WHAT IS BEING ASKED: Copy out the lines of the records below, and only those lines, from the one with "Ba2CuS3 is 1.68" through the one with "- Be2InNbO6 in", exactly as they appear.

DATASET ENTRIES:
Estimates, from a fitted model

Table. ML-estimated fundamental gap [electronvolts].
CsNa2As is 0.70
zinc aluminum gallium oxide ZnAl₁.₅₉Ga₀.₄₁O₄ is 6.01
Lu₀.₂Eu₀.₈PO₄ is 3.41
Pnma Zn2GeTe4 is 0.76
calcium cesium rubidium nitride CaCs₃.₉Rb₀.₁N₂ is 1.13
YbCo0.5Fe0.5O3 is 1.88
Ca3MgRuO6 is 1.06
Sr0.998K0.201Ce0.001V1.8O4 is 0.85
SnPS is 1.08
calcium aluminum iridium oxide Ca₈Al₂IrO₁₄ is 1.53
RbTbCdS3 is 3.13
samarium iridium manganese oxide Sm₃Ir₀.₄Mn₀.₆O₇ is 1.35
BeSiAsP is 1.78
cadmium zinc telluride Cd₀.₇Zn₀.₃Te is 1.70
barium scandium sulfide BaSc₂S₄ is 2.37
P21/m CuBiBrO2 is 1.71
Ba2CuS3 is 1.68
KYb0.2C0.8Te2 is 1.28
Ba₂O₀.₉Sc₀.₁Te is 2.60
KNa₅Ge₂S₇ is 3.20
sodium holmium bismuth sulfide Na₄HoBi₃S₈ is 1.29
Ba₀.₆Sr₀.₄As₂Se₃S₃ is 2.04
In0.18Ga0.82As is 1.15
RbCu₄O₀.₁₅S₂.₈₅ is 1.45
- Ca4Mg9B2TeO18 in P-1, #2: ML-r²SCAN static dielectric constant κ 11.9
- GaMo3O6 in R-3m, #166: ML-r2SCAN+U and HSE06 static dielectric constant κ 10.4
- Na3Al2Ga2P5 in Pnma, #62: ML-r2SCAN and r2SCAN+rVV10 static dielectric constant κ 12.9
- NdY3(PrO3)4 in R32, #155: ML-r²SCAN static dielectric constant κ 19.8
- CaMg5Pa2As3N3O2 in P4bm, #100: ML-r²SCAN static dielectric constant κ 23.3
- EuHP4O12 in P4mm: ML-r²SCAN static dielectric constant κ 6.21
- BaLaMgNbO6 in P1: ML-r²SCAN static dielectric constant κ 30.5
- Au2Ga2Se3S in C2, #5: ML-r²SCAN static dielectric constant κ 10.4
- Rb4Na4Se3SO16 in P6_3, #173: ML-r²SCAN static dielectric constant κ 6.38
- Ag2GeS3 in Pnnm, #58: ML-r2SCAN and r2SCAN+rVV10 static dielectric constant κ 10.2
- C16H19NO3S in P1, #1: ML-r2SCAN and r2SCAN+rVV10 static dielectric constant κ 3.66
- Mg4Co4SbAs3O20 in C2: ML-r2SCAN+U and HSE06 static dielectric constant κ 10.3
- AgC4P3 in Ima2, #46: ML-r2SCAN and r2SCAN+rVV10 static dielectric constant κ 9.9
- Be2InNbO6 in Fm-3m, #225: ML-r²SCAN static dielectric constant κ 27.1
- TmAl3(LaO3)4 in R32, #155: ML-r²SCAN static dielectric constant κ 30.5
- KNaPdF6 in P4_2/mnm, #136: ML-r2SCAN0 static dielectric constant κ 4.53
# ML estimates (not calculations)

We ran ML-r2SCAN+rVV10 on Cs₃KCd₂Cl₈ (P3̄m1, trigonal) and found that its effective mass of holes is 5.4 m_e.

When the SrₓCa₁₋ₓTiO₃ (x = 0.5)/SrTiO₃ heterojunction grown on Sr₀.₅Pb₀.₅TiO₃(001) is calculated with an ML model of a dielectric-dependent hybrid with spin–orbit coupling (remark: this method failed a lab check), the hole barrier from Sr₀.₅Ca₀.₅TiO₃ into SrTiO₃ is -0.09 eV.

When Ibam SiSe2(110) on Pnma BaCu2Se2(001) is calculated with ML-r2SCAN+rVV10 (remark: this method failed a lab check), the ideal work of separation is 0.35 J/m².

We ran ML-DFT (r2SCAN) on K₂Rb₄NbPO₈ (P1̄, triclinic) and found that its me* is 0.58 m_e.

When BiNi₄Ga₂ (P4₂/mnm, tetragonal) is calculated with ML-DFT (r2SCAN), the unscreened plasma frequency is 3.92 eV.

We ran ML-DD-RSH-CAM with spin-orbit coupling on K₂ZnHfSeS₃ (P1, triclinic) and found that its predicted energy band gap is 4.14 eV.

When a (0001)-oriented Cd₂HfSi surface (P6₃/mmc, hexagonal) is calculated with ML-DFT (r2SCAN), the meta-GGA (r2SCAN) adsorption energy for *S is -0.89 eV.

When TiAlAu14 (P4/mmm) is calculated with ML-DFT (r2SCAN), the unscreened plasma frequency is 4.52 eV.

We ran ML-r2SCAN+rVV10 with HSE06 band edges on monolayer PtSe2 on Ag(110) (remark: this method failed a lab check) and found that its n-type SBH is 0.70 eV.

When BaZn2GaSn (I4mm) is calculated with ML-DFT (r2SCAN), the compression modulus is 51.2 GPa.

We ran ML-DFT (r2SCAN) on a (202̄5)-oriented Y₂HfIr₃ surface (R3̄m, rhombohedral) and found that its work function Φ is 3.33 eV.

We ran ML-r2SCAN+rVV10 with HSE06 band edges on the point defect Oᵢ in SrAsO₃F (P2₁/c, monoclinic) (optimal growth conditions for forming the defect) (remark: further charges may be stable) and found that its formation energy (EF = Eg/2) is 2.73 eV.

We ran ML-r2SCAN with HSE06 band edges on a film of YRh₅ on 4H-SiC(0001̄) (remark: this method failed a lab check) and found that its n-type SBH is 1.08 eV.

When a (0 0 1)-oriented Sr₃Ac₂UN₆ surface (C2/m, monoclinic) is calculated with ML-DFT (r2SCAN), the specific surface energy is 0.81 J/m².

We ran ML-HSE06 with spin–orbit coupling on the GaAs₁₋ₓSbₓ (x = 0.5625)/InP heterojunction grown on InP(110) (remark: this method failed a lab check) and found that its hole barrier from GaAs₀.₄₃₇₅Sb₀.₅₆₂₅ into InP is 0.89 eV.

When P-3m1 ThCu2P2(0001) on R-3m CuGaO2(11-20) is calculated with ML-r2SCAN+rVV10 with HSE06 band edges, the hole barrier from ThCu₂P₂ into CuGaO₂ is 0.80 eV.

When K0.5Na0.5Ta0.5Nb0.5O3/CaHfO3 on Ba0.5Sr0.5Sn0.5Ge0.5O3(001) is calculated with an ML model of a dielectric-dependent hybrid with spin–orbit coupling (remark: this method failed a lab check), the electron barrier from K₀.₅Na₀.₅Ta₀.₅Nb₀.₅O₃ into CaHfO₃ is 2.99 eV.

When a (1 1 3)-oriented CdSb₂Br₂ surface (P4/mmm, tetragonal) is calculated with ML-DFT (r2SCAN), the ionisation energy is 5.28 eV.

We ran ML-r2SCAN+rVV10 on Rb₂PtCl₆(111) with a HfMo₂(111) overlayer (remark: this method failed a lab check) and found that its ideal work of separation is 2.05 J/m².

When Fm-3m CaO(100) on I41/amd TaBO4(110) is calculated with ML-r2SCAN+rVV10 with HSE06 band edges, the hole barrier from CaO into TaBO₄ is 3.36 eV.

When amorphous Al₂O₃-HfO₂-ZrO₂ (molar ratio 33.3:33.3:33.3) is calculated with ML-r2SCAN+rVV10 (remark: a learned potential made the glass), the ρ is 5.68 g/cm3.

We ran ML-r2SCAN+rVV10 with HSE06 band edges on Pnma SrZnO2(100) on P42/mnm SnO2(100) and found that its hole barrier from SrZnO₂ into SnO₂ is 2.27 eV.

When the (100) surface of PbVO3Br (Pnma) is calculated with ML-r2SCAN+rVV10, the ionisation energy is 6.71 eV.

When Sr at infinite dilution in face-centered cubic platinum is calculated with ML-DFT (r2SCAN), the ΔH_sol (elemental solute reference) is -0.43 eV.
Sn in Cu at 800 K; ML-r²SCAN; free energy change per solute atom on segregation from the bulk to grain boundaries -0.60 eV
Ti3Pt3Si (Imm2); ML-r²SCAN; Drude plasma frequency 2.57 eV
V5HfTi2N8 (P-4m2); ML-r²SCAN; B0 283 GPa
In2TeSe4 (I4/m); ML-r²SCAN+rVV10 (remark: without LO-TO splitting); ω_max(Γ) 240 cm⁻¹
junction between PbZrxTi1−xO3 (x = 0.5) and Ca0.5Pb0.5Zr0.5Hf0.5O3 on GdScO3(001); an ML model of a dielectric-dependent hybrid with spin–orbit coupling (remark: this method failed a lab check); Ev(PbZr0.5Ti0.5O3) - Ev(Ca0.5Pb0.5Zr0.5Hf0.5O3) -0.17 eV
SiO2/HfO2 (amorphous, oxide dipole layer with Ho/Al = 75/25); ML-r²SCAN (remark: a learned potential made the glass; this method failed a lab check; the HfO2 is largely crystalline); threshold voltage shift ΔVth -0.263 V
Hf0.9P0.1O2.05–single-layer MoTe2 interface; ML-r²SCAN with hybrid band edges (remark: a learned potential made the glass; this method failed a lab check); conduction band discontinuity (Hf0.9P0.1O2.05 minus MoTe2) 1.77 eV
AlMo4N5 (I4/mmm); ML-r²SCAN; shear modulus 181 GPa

...

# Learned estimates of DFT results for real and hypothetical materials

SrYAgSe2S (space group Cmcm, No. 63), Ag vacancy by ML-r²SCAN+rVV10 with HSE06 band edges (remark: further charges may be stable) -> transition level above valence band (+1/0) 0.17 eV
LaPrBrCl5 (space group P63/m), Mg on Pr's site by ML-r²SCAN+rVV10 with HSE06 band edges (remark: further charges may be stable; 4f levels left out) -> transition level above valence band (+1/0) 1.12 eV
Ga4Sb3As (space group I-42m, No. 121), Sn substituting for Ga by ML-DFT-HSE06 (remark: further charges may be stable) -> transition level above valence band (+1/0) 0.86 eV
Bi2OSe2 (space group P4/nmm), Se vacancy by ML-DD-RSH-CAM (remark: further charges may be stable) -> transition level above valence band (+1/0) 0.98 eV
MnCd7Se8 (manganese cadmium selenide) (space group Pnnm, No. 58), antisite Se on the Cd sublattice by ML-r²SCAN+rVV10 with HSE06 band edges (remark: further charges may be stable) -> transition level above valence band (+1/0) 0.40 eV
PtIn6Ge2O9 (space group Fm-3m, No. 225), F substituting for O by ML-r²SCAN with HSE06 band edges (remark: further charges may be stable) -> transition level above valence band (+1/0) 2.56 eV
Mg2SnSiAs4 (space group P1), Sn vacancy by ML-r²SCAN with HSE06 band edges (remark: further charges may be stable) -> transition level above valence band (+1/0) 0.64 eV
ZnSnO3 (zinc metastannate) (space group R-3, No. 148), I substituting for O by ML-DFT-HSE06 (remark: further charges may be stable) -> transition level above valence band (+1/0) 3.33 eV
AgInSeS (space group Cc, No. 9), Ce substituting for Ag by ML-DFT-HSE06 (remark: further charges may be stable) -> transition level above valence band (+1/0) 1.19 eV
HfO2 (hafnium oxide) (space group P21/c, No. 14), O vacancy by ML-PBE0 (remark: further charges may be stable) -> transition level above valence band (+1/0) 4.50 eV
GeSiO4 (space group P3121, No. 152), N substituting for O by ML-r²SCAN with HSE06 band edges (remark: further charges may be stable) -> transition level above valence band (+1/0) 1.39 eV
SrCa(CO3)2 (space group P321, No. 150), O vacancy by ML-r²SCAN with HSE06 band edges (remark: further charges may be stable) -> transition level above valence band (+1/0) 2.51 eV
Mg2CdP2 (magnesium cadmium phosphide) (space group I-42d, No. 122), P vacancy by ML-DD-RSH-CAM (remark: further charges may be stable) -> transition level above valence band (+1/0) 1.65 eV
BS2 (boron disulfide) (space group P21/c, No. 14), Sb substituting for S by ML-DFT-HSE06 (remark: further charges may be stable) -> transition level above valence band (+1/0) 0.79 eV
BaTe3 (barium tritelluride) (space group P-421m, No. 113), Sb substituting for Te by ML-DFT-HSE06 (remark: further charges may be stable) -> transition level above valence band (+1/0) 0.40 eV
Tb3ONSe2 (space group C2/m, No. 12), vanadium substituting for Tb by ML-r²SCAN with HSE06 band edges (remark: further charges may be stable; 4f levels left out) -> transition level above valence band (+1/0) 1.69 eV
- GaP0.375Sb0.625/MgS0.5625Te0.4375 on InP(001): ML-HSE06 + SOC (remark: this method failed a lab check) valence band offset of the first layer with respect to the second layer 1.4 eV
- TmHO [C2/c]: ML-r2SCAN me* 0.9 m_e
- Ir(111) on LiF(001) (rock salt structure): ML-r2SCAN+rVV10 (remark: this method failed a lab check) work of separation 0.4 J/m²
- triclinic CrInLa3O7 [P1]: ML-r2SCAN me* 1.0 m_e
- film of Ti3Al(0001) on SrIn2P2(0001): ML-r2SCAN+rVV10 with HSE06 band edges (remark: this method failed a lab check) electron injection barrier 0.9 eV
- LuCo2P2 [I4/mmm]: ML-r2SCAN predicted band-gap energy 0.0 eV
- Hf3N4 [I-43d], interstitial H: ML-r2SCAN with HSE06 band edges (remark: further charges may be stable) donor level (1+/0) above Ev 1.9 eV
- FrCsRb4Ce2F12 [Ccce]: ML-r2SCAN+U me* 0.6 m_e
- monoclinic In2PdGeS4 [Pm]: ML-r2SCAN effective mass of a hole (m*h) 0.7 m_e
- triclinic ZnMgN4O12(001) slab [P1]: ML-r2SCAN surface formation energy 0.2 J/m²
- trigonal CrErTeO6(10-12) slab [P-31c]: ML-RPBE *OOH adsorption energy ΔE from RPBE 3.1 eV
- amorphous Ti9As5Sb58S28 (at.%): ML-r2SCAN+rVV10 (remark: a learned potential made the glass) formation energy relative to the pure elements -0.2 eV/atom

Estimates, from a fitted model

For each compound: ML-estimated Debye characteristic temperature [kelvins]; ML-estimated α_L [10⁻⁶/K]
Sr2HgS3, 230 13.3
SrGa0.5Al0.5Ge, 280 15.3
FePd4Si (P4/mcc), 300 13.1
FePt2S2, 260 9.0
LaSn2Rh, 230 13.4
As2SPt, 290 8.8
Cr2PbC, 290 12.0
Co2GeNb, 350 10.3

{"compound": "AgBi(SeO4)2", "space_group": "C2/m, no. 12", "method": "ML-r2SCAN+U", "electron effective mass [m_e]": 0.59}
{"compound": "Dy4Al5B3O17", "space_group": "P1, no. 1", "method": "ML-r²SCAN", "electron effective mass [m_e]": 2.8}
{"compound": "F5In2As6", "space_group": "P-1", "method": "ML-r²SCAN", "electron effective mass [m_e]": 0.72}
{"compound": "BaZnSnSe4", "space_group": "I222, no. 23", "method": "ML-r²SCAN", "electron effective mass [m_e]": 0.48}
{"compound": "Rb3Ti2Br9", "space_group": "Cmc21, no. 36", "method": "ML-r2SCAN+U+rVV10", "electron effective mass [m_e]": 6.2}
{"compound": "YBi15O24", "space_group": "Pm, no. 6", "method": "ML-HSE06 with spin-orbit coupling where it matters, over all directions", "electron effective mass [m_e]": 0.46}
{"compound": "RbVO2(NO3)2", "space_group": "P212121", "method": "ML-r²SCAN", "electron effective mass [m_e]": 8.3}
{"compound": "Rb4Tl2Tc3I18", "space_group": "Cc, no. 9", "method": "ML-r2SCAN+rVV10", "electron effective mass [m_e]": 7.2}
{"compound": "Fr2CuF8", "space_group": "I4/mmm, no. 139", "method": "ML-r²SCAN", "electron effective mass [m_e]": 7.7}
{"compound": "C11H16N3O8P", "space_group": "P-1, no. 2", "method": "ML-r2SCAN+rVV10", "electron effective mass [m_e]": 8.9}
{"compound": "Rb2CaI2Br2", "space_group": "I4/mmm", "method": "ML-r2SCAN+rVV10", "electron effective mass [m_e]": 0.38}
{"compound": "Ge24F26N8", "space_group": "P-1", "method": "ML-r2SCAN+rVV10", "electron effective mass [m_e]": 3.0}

EXERCISE RESULT:
Ba2CuS3 is 1.68
KYb0.2C0.8Te2 is 1.28
Ba₂O₀.₉Sc₀.₁Te is 2.60
KNa₅Ge₂S₇ is 3.20
sodium holmium bismuth sulfide Na₄HoBi₃S₈ is 1.29
Ba₀.₆Sr₀.₄As₂Se₃S₃ is 2.04
In0.18Ga0.82As is 1.15
RbCu₄O₀.₁₅S₂.₈₅ is 1.45
- Ca4Mg9B2TeO18 in P-1, #2: ML-r²SCAN static dielectric constant κ 11.9
- GaMo3O6 in R-3m, #166: ML-r2SCAN+U and HSE06 static dielectric constant κ 10.4
- Na3Al2Ga2P5 in Pnma, #62: ML-r2SCAN and r2SCAN+rVV10 static dielectric constant κ 12.9
- NdY3(PrO3)4 in R32, #155: ML-r²SCAN static dielectric constant κ 19.8
- CaMg5Pa2As3N3O2 in P4bm, #100: ML-r²SCAN static dielectric constant κ 23.3
- EuHP4O12 in P4mm: ML-r²SCAN static dielectric constant κ 6.21
- BaLaMgNbO6 in P1: ML-r²SCAN static dielectric constant κ 30.5
- Au2Ga2Se3S in C2, #5: ML-r²SCAN static dielectric constant κ 10.4
- Rb4Na4Se3SO16 in P6_3, #173: ML-r²SCAN static dielectric constant κ 6.38
- Ag2GeS3 in Pnnm, #58: ML-r2SCAN and r2SCAN+rVV10 static dielectric constant κ 10.2
- C16H19NO3S in P1, #1: ML-r2SCAN and r2SCAN+rVV10 static dielectric constant κ 3.66
- Mg4Co4SbAs3O20 in C2: ML-r2SCAN+U and HSE06 static dielectric constant κ 10.3
- AgC4P3 in Ima2, #46: ML-r2SCAN and r2SCAN+rVV10 static dielectric constant κ 9.9
- Be2InNbO6 in Fm-3m, #225: ML-r²SCAN static dielectric constant κ 27.1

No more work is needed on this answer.